→ **What the exercise asks**:
Please write out the listing again, keeping every character the same.

→ **Extracted information**:

{"compound": "near-interface Al_Si defect on a Si DB site (three N neighbors) in the SiO₂/Si₃N₄ stack", "system": "2.0 Å into the amorphous Si3N4 from interface 1", "method": "HSE06 hybrid DFT", "remark": "one site in one model; the glass itself may hold the carrier; includes a wider rearrangement of the stack; this method missed its lab check", "thermodynamic transition level ε(+2/0) relative to the valence band maximum of amorphous Si₃N₄ [eV]": 0.64}
{"compound": "gaseous SnH3I", "system": "name: trihydridoiodotin", "method": "ωB97X-D3(BJ)", "r(Sn-H) (center to ligand) [Å]": 1.695, "d(Sn–I) [Å]": 2.643, "hydrogen–tin–hydrogen angle [degrees]": 111, "θ_min(H–Sn–I) [degrees]": 107, "largest H–Sn–I bond angle [degrees]": 108}
{"compound": "EtSH adsorbed on bare monoclinic HfO2(-111)", "system": "coverage 0.76 per nm², intact", "method": "rev-vdW-DF2//r2SCAN+rVV10", "remark": "not checked against measurements; at best metastable, as a reacted form is lower in r2SCAN+rVV10", "binding energy to the surface (negative if bound) [eV]": -1.03}
{"compound": "pristine (100) surface of TiN", "system": "reaction [CH3O]* + RuCp2 → C5H5* + [CH3O]Ru(C5H5)* (RuCp2 = bis(cyclopentadienyl)ruthenium) at a full inhibitor layer of trimethoxy(propyl)silane (bound by Si(nPr)(OMe)3 → SiC5H13O2* + CH3O*; 1.7 per nm²), less one molecule per cell,, 1.78 nm² cell", "method": "rev-vdW-DF2//r2SCAN+rVV10", "remark": "not checked against measurements; from a constrained structure, not a true saddle; the constraint may raise the top", "transition-state energy relative to the separated reactants [eV]": 2.97, "surface reaction barrier starting from the adsorbed state [eV]": 3.72}
{"compound": "the gas-phase dissociative electron attachment e⁻ + W(PF3) → W⁻ + PF3", "method": "PBE0-D3(BJ)//ωB97X-D3(BJ)", "remark": "not checked against measurements; includes a large, rough spin-orbit shift; a ground state's spin is unsure", "0 K thermochemical threshold energy [eV]": 0.25}
{"compound": "Si-site Cl at the (113) twin boundary in the C54 phase of TiSi₂", "system": "substituting for Si 0.5 Å from the boundary plane, one solute atom per 0.72 nm², with a the shortest axis and c the longest", "method": "r2SCAN meta-GGA", "remark": "not checked against measurements", "energy of the segregated solute minus that of the solute on a substitutional site in bulk TiSi₂ [eV]": -0.41}
{"compound": "wurtzite Al₀.₆₇Sc₀.₃₃N with Hf on 4.17% of the cation sites and C on 4.17% of the anion sites", "system": "stress-free, one quasi-random Al30Sc16Hf2C2N46 cell", "method": "DFT (PBEsol)", "longitudinal sound velocity v_33^D [km s⁻¹]": 7.87}
{"compound": "Mn at the (112̄2)[11̄00] symmetric tilt grain boundary in hcp Ru", "system": "substituting for Ru, 1.06 solute atoms per nm²", "method": "r2SCAN + Landauer transport", "remark": "this method missed its lab check on pure metals' clean boundaries; the functionals differ widely on the added resistance; what a magnetic solute adds depends strongly on the functional; may not be converged", "specific resistance, ↑ spin channel only [fΩ m²]": 0.870, "spin-resolved specific resistance (spin down) [fΩ m²]": 0.934}
{"compound": "one Al atom on free-standing monolayer 1H-MoS2 with a 21.8° tilt boundary of pentagons and heptagons, with S-S bonds", "system": "where it lands, in a periodic sheet of 120 atoms", "method": "HSE06+rVV10 on r2SCAN+rVV10 geometries", "remark": "the cell has a second, opposite boundary; the spin state depends on the k-mesh", "highest occupied eigenvalue aligned to the electrostatic vacuum potential on the atom's side [eV]": -5.70, "E_LUMO − E_vac (atom side) [eV]": -5.31}
{"compound": "4H-SiC", "space_group": "P6₃mc, No. 186", "system": "chlorine-for-carbon substitution, 4H polytype, charge -1, Cs symmetry, atom: the defect's Cl, with 4 Si as neighbours", "method": "HSE06 at r2SCAN's lattice", "Einstein frequency along the stiffest axis (all other atoms fixed) [cm⁻¹]": 305}
{"compound": "cyclo[CH₂CH₂CH₂CHCHCH]* on Si-terminated Mo₅Si₃(110)", "method": "optB88-vdW//rev-vdW-DF2", "remark": "the same calculation in rev-vdW-DF2 missed its lab check", "formation energy (reference species: CH₄(g), H₂(g)) [eV]": 4.51}
{"compound": "amorphous WO3 with 4.1 OH per nm² (a model of tungsten's native oxide)", "system": "MoCl5 adsorbed on a full inhibitor layer of (dimethylamino)trimethylsilane (bound by SiMe3(NMe2) + H* → SiC3H9* + C2H7N; 2.7 per nm²), 1.46 nm² cell", "method": "optB88-vdW//r2SCAN+rVV10", "remark": "not checked against measurements; one patch of a glass that a learned potential made", "adsorption energy for molecular (undissociated) adsorption, negative if favourable [eV]": -0.64}
{"compound": "Mg_Al in a-Al₂O₃ between molybdenum electrodes with (110) surfaces", "system": "2.9 Å from the electrode's outer plane at interface 1, at a site bonded to 4 O, 8.9×10¹³ per cm²", "method": "HSE06 hybrid DFT", "remark": "one site in one model; includes another atom's leaving its site; includes a wider rearrangement of the stack; another form of the defect shifts it differently; only its sign was checked against measurements", "ΔSBH for electrons (positive = increase in effective work function) [eV]": -0.19}
{"compound": "gaseous MgH2⁻", "system": "doublet, anion of: magnesium dihydride", "method": "ωB97X-D3(BJ)", "remark": "the ion is at best metastable", "Mg Hirshfeld charge [e]": -0.34, "partial charge per H atom (Hirshfeld) [e]": -0.33, "Hirshfeld spin population ρ_spin(Mg)": 0.90, "spin population (Hirshfeld) of each hydrogen atom": 0.05}
{"compound": "ZrO₂, tetragonal, S.G. P42/nmc, cation sites 9.38% Sc and 9.38% V", "system": "stress-free, one quasi-random Zr26Sc3V3O64 cell", "method": "DFT-LDA", "remark": "not checked against measurements; the cell is held, and may deform if free", "tr(ε_∞)/3": 5.75}
{"compound": "β-Si₃N₄", "space_group": "P6₃/m, No. 176", "system": "carbon–carbon complex (C_Si–C_Si), charge -2, atom: N with 2 C at 1.45 Å and 1 Si at 1.79 Å, 1.5 Å from the defect", "method": "r2SCAN meta-GGA", "net Bader charge on N in the ground state [e]": -1.46, "defect-induced change in the Bader charge on nitrogen [e]": 0.85}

→ **Response box**:
{"compound": "near-interface Al_Si defect on a Si DB site (three N neighbors) in the SiO₂/Si₃N₄ stack", "system": "2.0 Å into the amorphous Si3N4 from interface 1", "method": "HSE06 hybrid DFT", "remark": "one site in one model; the glass itself may hold the carrier; includes a wider rearrangement of the stack; this method missed its lab check", "thermodynamic transition level ε(+2/0) relative to the valence band maximum of amorphous Si₃N₄ [eV]": 0.64}
{"compound": "gaseous SnH3I", "system": "name: trihydridoiodotin", "method": "ωB97X-D3(BJ)", "r(Sn-H) (center to ligand) [Å]": 1.695, "d(Sn–I) [Å]": 2.643, "hydrogen–tin–hydrogen angle [degrees]": 111, "θ_min(H–Sn–I) [degrees]": 107, "largest H–Sn–I bond angle [degrees]": 108}
{"compound": "EtSH adsorbed on bare monoclinic HfO2(-111)", "system": "coverage 0.76 per nm², intact", "method": "rev-vdW-DF2//r2SCAN+rVV10", "remark": "not checked against measurements; at best metastable, as a reacted form is lower in r2SCAN+rVV10", "binding energy to the surface (negative if bound) [eV]": -1.03}
{"compound": "pristine (100) surface of TiN", "system": "reaction [CH3O]* + RuCp2 → C5H5* + [CH3O]Ru(C5H5)* (RuCp2 = bis(cyclopentadienyl)ruthenium) at a full inhibitor layer of trimethoxy(propyl)silane (bound by Si(nPr)(OMe)3 → SiC5H13O2* + CH3O*; 1.7 per nm²), less one molecule per cell,, 1.78 nm² cell", "method": "rev-vdW-DF2//r2SCAN+rVV10", "remark": "not checked against measurements; from a constrained structure, not a true saddle; the constraint may raise the top", "transition-state energy relative to the separated reactants [eV]": 2.97, "surface reaction barrier starting from the adsorbed state [eV]": 3.72}
{"compound": "the gas-phase dissociative electron attachment e⁻ + W(PF3) → W⁻ + PF3", "method": "PBE0-D3(BJ)//ωB97X-D3(BJ)", "remark": "not checked against measurements; includes a large, rough spin-orbit shift; a ground state's spin is unsure", "0 K thermochemical threshold energy [eV]": 0.25}
{"compound": "Si-site Cl at the (113) twin boundary in the C54 phase of TiSi₂", "system": "substituting for Si 0.5 Å from the boundary plane, one solute atom per 0.72 nm², with a the shortest axis and c the longest", "method": "r2SCAN meta-GGA", "remark": "not checked against measurements", "energy of the segregated solute minus that of the solute on a substitutional site in bulk TiSi₂ [eV]": -0.41}
{"compound": "wurtzite Al₀.₆₇Sc₀.₃₃N with Hf on 4.17% of the cation sites and C on 4.17% of the anion sites", "system": "stress-free, one quasi-random Al30Sc16Hf2C2N46 cell", "method": "DFT (PBEsol)", "longitudinal sound velocity v_33^D [km s⁻¹]": 7.87}
{"compound": "Mn at the (112̄2)[11̄00] symmetric tilt grain boundary in hcp Ru", "system": "substituting for Ru, 1.06 solute atoms per nm²", "method": "r2SCAN + Landauer transport", "remark": "this method missed its lab check on pure metals' clean boundaries; the functionals differ widely on the added resistance; what a magnetic solute adds depends strongly on the functional; may not be converged", "specific resistance, ↑ spin channel only [fΩ m²]": 0.870, "spin-resolved specific resistance (spin down) [fΩ m²]": 0.934}
{"compound": "one Al atom on free-standing monolayer 1H-MoS2 with a 21.8° tilt boundary of pentagons and heptagons, with S-S bonds", "system": "where it lands, in a periodic sheet of 120 atoms", "method": "HSE06+rVV10 on r2SCAN+rVV10 geometries", "remark": "the cell has a second, opposite boundary; the spin state depends on the k-mesh", "highest occupied eigenvalue aligned to the electrostatic vacuum potential on the atom's side [eV]": -5.70, "E_LUMO − E_vac (atom side) [eV]": -5.31}
{"compound": "4H-SiC", "space_group": "P6₃mc, No. 186", "system": "chlorine-for-carbon substitution, 4H polytype, charge -1, Cs symmetry, atom: the defect's Cl, with 4 Si as neighbours", "method": "HSE06 at r2SCAN's lattice", "Einstein frequency along the stiffest axis (all other atoms fixed) [cm⁻¹]": 305}
{"compound": "cyclo[CH₂CH₂CH₂CHCHCH]* on Si-terminated Mo₅Si₃(110)", "method": "optB88-vdW//rev-vdW-DF2", "remark": "the same calculation in rev-vdW-DF2 missed its lab check", "formation energy (reference species: CH₄(g), H₂(g)) [eV]": 4.51}
{"compound": "amorphous WO3 with 4.1 OH per nm² (a model of tungsten's native oxide)", "system": "MoCl5 adsorbed on a full inhibitor layer of (dimethylamino)trimethylsilane (bound by SiMe3(NMe2) + H* → SiC3H9* + C2H7N; 2.7 per nm²), 1.46 nm² cell", "method": "optB88-vdW//r2SCAN+rVV10", "remark": "not checked against measurements; one patch of a glass that a learned potential made", "adsorption energy for molecular (undissociated) adsorption, negative if favourable [eV]": -0.64}
{"compound": "Mg_Al in a-Al₂O₃ between molybdenum electrodes with (110) surfaces", "system": "2.9 Å from the electrode's outer plane at interface 1, at a site bonded to 4 O, 8.9×10¹³ per cm²", "method": "HSE06 hybrid DFT", "remark": "one site in one model; includes another atom's leaving its site; includes a wider rearrangement of the stack; another form of the defect shifts it differently; only its sign was checked against measurements", "ΔSBH for electrons (positive = increase in effective work function) [eV]": -0.19}
{"compound": "gaseous MgH2⁻", "system": "doublet, anion of: magnesium dihydride", "method": "ωB97X-D3(BJ)", "remark": "the ion is at best metastable", "Mg Hirshfeld charge [e]": -0.34, "partial charge per H atom (Hirshfeld) [e]": -0.33, "Hirshfeld spin population ρ_spin(Mg)": 0.90, "spin population (Hirshfeld) of each hydrogen atom": 0.05}
{"compound": "ZrO₂, tetragonal, S.G. P42/nmc, cation sites 9.38% Sc and 9.38% V", "system": "stress-free, one quasi-random Zr26Sc3V3O64 cell", "method": "DFT-LDA", "remark": "not checked against measurements; the cell is held, and may deform if free", "tr(ε_∞)/3": 5.75}
{"compound": "β-Si₃N₄", "space_group": "P6₃/m, No. 176", "system": "carbon–carbon complex (C_Si–C_Si), charge -2, atom: N with 2 C at 1.45 Å and 1 Si at 1.79 Å, 1.5 Å from the defect", "method": "r2SCAN meta-GGA", "net Bader charge on N in the ground state [e]": -1.46, "defect-induced change in the Bader charge on nitrogen [e]": 0.85}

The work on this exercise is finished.